◆ Task: Scan the data below for lines holding the word "Fermi", and copy each line found.

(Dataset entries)
Compound; Symmetry; System; Functional; Remark; Result
CaHPO4·2H2O; Cc; holes; r2SCAN+SOC; The holes are so heavy that they may hop rather than move in bands, which the calculation assumes; "thermopower at 600 K for a doping level of 1e+18 cm⁻³ 826 uV/K; thermopower at 600 K for a doping level of 1e+19 cm⁻³ 628 uV/K; thermopower at 600 K for a doping level of 1e+20 cm⁻³ 429 uV/K; thermopower at 600 K for a doping level of 1e+21 cm⁻³ 228 uV/K"
NdPt5; P6/mmm; -; r2SCAN meta-GGA; -; "unscreened plasma energy ħω_pl 5.2 eV; root-mean-square Fermi velocity 0.55 ×10⁶ m/s; Fermi-level density of states g(EF) summed over spin 0.64 per eV per atom; electron–phonon mass-enhancement parameter λ 0.51; electron-phonon coupling parameter for transport 0.53; phonon energy at 50% of the integrated transport EPC strength λtr 8.7 meV"
GeS; P3m1; at T = 600 K; r2SCAN+rVV10; -; "cubic force at classical thermal amplitudes (% of harmonic) 24; four-phonon scattering as a percentage of all scattering of heat-carrying phonons 17; coherences' conductivity κC as a percentage of total lattice thermal conductivity 2"
Y5ScN6; C2/m; -; HSE06 hybrid DFT; -; "clamped-ion dielectric permittivity ε(∞) 8.11; n 2.85; n_max − n_min 0.006; reflectance R (hν < Eg) 0.231; optical polarizability 28.5 Å³ per formula unit"
BaNbF7; P21/m; at T = 300 K; r2SCAN meta-GGA; -; "wavenumber below which modes carry 50% of the heat in a polycrystal with 100 nm grains 59 cm-1; wavenumber below which modes carry 90% of the heat in a polycrystal with 100 nm grains 519 cm-1"
Al2SbO6; P42/mnm; -; r2SCAN meta-GGA; -; "first moment of the normalized aluminum partial phonon density of states 358 cm-1; first moment of the normalized antimony partial phonon density of states 199 cm-1; first moment of the normalized oxygen partial phonon density of states 483 cm-1"
CuAl; Cmcm; -; r2SCAN meta-GGA; -; "electron–phonon mass-enhancement parameter λ 0.31; Σλ_ν/λ for the three lowest phonon branches (ν = 1–3) 49 %; superconducting Tc 0.00 K; anisotropic Tc 0.00 K; electronic specific heat coefficient γ including electron-phonon enhancement 1.5 mJ/(K² mol of formula units); Fermi-level density of states g(EF) summed over spin 0.24 per eV per atom"
Mg5Pt10Si16; F-43m; -; r2SCAN meta-GGA; -; "phonon contribution to the Helmholtz free energy (T = 50 K) 43 meV atom⁻¹; phonon contribution to the Helmholtz free energy (T = 100 K) 40 meV atom⁻¹; phonon contribution to the Helmholtz free energy (T = 200 K) 25 meV atom⁻¹; phonon contribution to the Helmholtz free energy (T = 298 K) 1 meV atom⁻¹; phonon contribution to the Helmholtz free energy (T = 600 K) -114 meV atom⁻¹; phonon contribution to the Helmholtz free energy (T = 1000 K) -325 meV atom⁻¹"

DFT results

| formula | space group | system | theory | electron affinity [eV] |
|---|---|---|---|---|
| Sr2SnO4 | Cmce | (110) surface, 10.4 Å film | r2SCAN | 2.6 |
| ZrTiSe4 | C2/m | sheet, 1 layer | mBEEF | 5.6 |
We ran r²SCAN + spin-orbit coupling on β-thallium perrhenate and found that its spin splitting ΔE$_{VB}$ is 0.00 meV, its spin-splitting coefficient α$_{VB}$ is 0.00 eV Å, its spin-splitting energy ΔE (CB) is 0.00 meV and its SOC-induced spin-splitting parameter α (conduction band) is 0.00 eV Å. We ran r²SCAN + spin-orbit coupling on barium cerium titanium oxide (Ba$_2$CeTiO$_6$) (No. 12) and found that its spin splitting ΔE$_{VB}$ is 0.00 meV, its spin-splitting coefficient α$_{VB}$ is 0.00 eV Å, its spin-splitting energy ΔE (CB) is 0.00 meV and its SOC-induced spin-splitting parameter α (conduction band) is 0.00 eV Å. We ran r²SCAN + spin-orbit coupling on C4H4N8 (P21/c) and found that its spin splitting ΔE$_{VB}$ is 0.00 meV, its spin-splitting coefficient α$_{VB}$ is 0.00 eV Å, its spin-splitting energy ΔE (CB) is 0.00 meV and its SOC-induced spin-splitting parameter α (conduction band) is 0.00 eV Å. We ran r²SCAN + spin-orbit coupling on C$_{10}$H$_6$Cl$_2$N$_2$S$_2$ (No. 2) and found that its spin splitting ΔE$_{VB}$ is 0.00 meV, its spin-splitting coefficient α$_{VB}$ is 0.00 eV Å, its spin-splitting energy ΔE (CB) is 0.00 meV and its SOC-induced spin-splitting parameter α (conduction band) is 0.00 eV Å. We ran r²SCAN + spin-orbit coupling on CsMg4Sb2As (P4/mmm) and found that its spin splitting ΔE$_{VB}$ is 0.00 meV, its spin-splitting coefficient α$_{VB}$ is 0.00 eV Å, its spin-splitting energy ΔE (CB) is 0.00 meV and its SOC-induced spin-splitting parameter α (conduction band) is 0.00 eV Å. When sodium gold sulfide (NaAuS) (No. 68) is calculated with r²SCAN + spin-orbit coupling, the spin splitting ΔE$_{VB}$ is 0.00 meV, the spin-splitting coefficient α$_{VB}$ is 0.00 eV Å, the spin-splitting energy ΔE (CB) is 0.00 meV and the SOC-induced spin-splitting parameter α (conduction band) is 0.00 eV Å. We ran r²SCAN + spin-orbit coupling on NaH2F3 (Pnma) and found that its spin splitting ΔE$_{VB}$ is 0.00 meV, its spin-splitting coefficient α$_{VB}$ is 0.00 eV Å, its spin-splitting energy ΔE (CB) is 0.00 meV and its SOC-induced spin-splitting parameter α (conduction band) is 0.00 eV Å. When CaMgOS (No. 29) is calculated with r²SCAN + spin-orbit coupling, the spin splitting ΔE$_{VB}$ is 0.00 meV, the spin-splitting coefficient α$_{VB}$ is 0.09 eV Å and the spin-splitting energy ΔE (CB) is 0.00 meV. We ran r²SCAN + spin-orbit coupling on NaCuThSe3 (Cmcm) and found that its spin splitting ΔE$_{VB}$ is 0.00 meV, its spin-splitting coefficient α$_{VB}$ is 0.00 eV Å, its spin-splitting energy ΔE (CB) is 0.00 meV and its SOC-induced spin-splitting parameter α (conduction band) is 0.00 eV Å. We ran r²SCAN + spin-orbit coupling on BaGe$_3$Se$_4$ (No. 6) and found that its spin splitting ΔE$_{VB}$ is 36 meV, its spin-splitting coefficient α$_{VB}$ is 0.48 eV Å, its spin-splitting energy ΔE (CB) is 9 meV and its SOC-induced spin-splitting parameter α (conduction band) is 0.36 eV Å. We ran r²SCAN + spin-orbit coupling on C$_9$H$_{10}$ClFO$_2$S (No. 2) and found that its spin splitting ΔE$_{VB}$ is 0.00 meV, its spin-splitting coefficient α$_{VB}$ is 0.00 eV Å, its spin-splitting energy ΔE (CB) is 0.00 meV and its SOC-induced spin-splitting parameter α (conduction band) is 0.00 eV Å. We ran r²SCAN + spin-orbit coupling on Ba$_2$MgC$_6$O$_6$N$_6$ (No. 148) and found that its spin splitting ΔE$_{VB}$ is 0.00 meV, its spin-splitting coefficient α$_{VB}$ is 0.00 eV Å, its spin-splitting energy ΔE (CB) is 0.00 meV and its SOC-induced spin-splitting parameter α (conduction band) is 0.00 eV Å. We ran r²SCAN + spin-orbit coupling on PbBe$_2$(PO$_4$)$_2$ (No. 14) and found that its spin splitting ΔE$_{VB}$ is 0.00 meV, its spin-splitting coefficient α$_{VB}$ is 0.00 eV Å, its spin-splitting energy ΔE (CB) is 0.00 meV and its SOC-induced spin-splitting parameter α (conduction band) is 0.00 eV Å. When calcium silver scandium selenide (CaAgScSe$_3$) (No. 63) is calculated with r²SCAN + spin-orbit coupling, the spin splitting ΔE$_{VB}$ is 0.00 meV, the spin-splitting coefficient α$_{VB}$ is 0.00 eV Å, the spin-splitting energy ΔE (CB) is 0.00 meV and the SOC-induced spin-splitting parameter α (conduction band) is 0.00 eV Å. When cesium indium arsenide (Cs$_6$InAs$_3$) (No. 11) is calculated with r²SCAN + spin-orbit coupling, the spin splitting ΔE$_{VB}$ is 0.00 meV, the spin-splitting coefficient α$_{VB}$ is 0.00 eV Å, the spin-splitting energy ΔE (CB) is 0.00 meV and the SOC-induced spin-splitting parameter α (conduction band) is 0.00 eV Å. We ran r²SCAN + spin-orbit coupling on Cd$_5$OS$_4$ (No. 119) and found that its spin splitting ΔE$_{VB}$ is 0.00 meV and its spin-splitting energy ΔE (CB) is 0.00 meV. When Ca3MgSn2 (Ibam) is calculated with r²SCAN + spin-orbit coupling, the spin splitting ΔE$_{VB}$ is 0.00 meV, the spin-splitting coefficient α$_{VB}$ is 0.00 eV Å, the spin-splitting energy ΔE (CB) is 0.00 meV and the SOC-induced spin-splitting parameter α (conduction band) is 0.00 eV Å. We ran r²SCAN + spin-orbit coupling on La$_2$MgN$_2$I$_2$ (No. 139) and found that its spin splitting ΔE$_{VB}$ is 0.00 meV, its spin-splitting coefficient α$_{VB}$ is 0.00 eV Å, its spin-splitting energy ΔE (CB) is 0.00 meV and its SOC-induced spin-splitting parameter α (conduction band) is 0.00 eV Å. When barium molybdenum nitride (BaMoN$_3$) (No. 12) is calculated with r²SCAN + spin-orbit coupling, the spin splitting ΔE$_{VB}$ is 0.00 meV, the spin-splitting coefficient α$_{VB}$ is 0.00 eV Å, the spin-splitting energy ΔE (CB) is 0.00 meV and the SOC-induced spin-splitting parameter α (conduction band) is 0.00 eV Å. When Y4Ga2O9 (P21/c) is calculated with r²SCAN + spin-orbit coupling, the spin splitting ΔE$_{VB}$ is 0.00 meV, the spin-splitting coefficient α$_{VB}$ is 0.00 eV Å, the spin-splitting energy ΔE (CB) is 0.00 meV and the SOC-induced spin-splitting parameter α (conduction band) is 0.00 eV Å. When PbAcO$_2$Br (No. 107) is calculated with r²SCAN + spin-orbit coupling, the spin splitting ΔE$_{VB}$ is 34 meV, the spin-splitting energy ΔE (CB) is 44 meV and the SOC-induced spin-splitting parameter α (conduction band) is 0.75 eV Å. When potassium indium chloride (KInCl$_3$) (No. 147) is calculated with r²SCAN + spin-orbit coupling, the spin splitting ΔE$_{VB}$ is 0.00 meV, the spin-splitting coefficient α$_{VB}$ is 0.00 eV Å, the spin-splitting energy ΔE (CB) is 0.00 meV and the SOC-induced spin-splitting parameter α (conduction band) is 0.00 eV Å. We ran r²SCAN + spin-orbit coupling on radium lead phosphide (RaPb$_2$P$_2$) (No. 166) and found that its spin splitting ΔE$_{VB}$ is 0.00 meV, its spin-splitting coefficient α$_{VB}$ is 0.00 eV Å, its spin-splitting energy ΔE (CB) is 0.00 meV and its SOC-induced spin-splitting parameter α (conduction band) is 0.00 eV Å. We ran r²SCAN + spin-orbit coupling on cesium sodium gallium fluoride (CsNa$_2$GaF$_6$) (No. 146) and found that its spin splitting ΔE$_{VB}$ is 55 meV, its spin-splitting coefficient α$_{VB}$ is 0.29 eV Å and its spin-splitting energy ΔE (CB) is 0.00 meV. We ran r²SCAN + spin-orbit coupling on Cs$_3$SnGe$_2$Cl$_9$ (No. 164) and found that its spin splitting ΔE$_{VB}$ is 0.00 meV, its spin-splitting coefficient α$_{VB}$ is 0.00 eV Å, its Δ$_{SO}$ (conduction band) is 0.32 eV, its spin-splitting energy ΔE (CB) is 0.00 meV and its SOC-induced spin-splitting parameter α (conduction band) is 0.00 eV Å. When rubidium thallium silver chloride (Rb$_3$Tl$_2$AgCl$_6$) (No. 12) is calculated with r²SCAN + spin-orbit coupling, the spin splitting ΔE$_{VB}$ is 0.00 meV, the spin-splitting coefficient α$_{VB}$ is 0.00 eV Å, the spin-splitting energy ΔE (CB) is 0.00 meV and the SOC-induced spin-splitting parameter α (conduction band) is 0.00 eV Å. When CdC$_{12}$N$_2$H$_{10}$Br$_2$ (No. 2) is calculated with r²SCAN + spin-orbit coupling, the spin splitting ΔE$_{VB}$ is 0.00 meV, the spin-splitting coefficient α$_{VB}$ is 0.00 eV Å, the spin-splitting energy ΔE (CB) is 0.00 meV and the SOC-induced spin-splitting parameter α (conduction band) is 0.00 eV Å. We ran r²SCAN + spin-orbit coupling on aluminum tantalate (No. 109) and found that its spin splitting ΔE$_{VB}$ is 0.00 meV, its spin-splitting energy ΔE (CB) is 37 meV and its SOC-induced spin-splitting parameter α (conduction band) is 0.27 eV Å. We ran r²SCAN + spin-orbit coupling on C18H14O (P-1) and found that its spin splitting ΔE$_{VB}$ is 0.00 meV, its spin-splitting coefficient α$_{VB}$ is 0.00 eV Å, its spin-splitting energy ΔE (CB) is 0.00 meV and its SOC-induced spin-splitting parameter α (conduction band) is 0.00 eV Å. When potassium silver oxide (KAgO) (No. 139) is calculated with r²SCAN + spin-orbit coupling, the spin splitting ΔE$_{VB}$ is 0.00 meV, the spin-splitting coefficient α$_{VB}$ is 0.00 eV Å, the spin-splitting energy ΔE (CB) is 0.00 meV and the SOC-induced spin-splitting parameter α (conduction band) is 0.00 eV Å. We ran r²SCAN + spin-orbit coupling on C$_{22}$H$_{15}$Cl$_2$O$_6$P (No. 1) and found that its spin splitting ΔE$_{VB}$ is 1 meV and its spin-splitting energy ΔE (CB) is 1 meV.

DFT results

[PET-OMat-S (machine-learned potential)] Cu9AuSn2 (P4/mmm), on the lattice of Pd9AuSn2: second-order elastic constant C44 = 16.72 GPa, VRH Poisson's ratio = 0.345, v_L (polycrystal) = 2.698 km s⁻¹, shear sound speed (polycrystalline) = 1.313 km s⁻¹, Θ_D (elastic) = 173.3 K
[MACE-MPA-0 (machine-learned potential)] hR3-CaSi2: second-order elastic constant C44 = 41.07 GPa, VRH Poisson's ratio = 0.242, v_L (polycrystal) = 7.373 km s⁻¹, shear sound speed (polycrystalline) = 4.304 km s⁻¹, Θ_D (elastic) = 507.3 K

◆ Response area:
NdPt5; P6/mmm; -; r2SCAN meta-GGA; -; "unscreened plasma energy ħω_pl 5.2 eV; root-mean-square Fermi velocity 0.55 ×10⁶ m/s; Fermi-level density of states g(EF) summed over spin 0.64 per eV per atom; electron–phonon mass-enhancement parameter λ 0.51; electron-phonon coupling parameter for transport 0.53; phonon energy at 50% of the integrated transport EPC strength λtr 8.7 meV"
CuAl; Cmcm; -; r2SCAN meta-GGA; -; "electron–phonon mass-enhancement parameter λ 0.31; Σλ_ν/λ for the three lowest phonon branches (ν = 1–3) 49 %; superconducting Tc 0.00 K; anisotropic Tc 0.00 K; electronic specific heat coefficient γ including electron-phonon enhancement 1.5 mJ/(K² mol of formula units); Fermi-level density of states g(EF) summed over spin 0.24 per eV per atom"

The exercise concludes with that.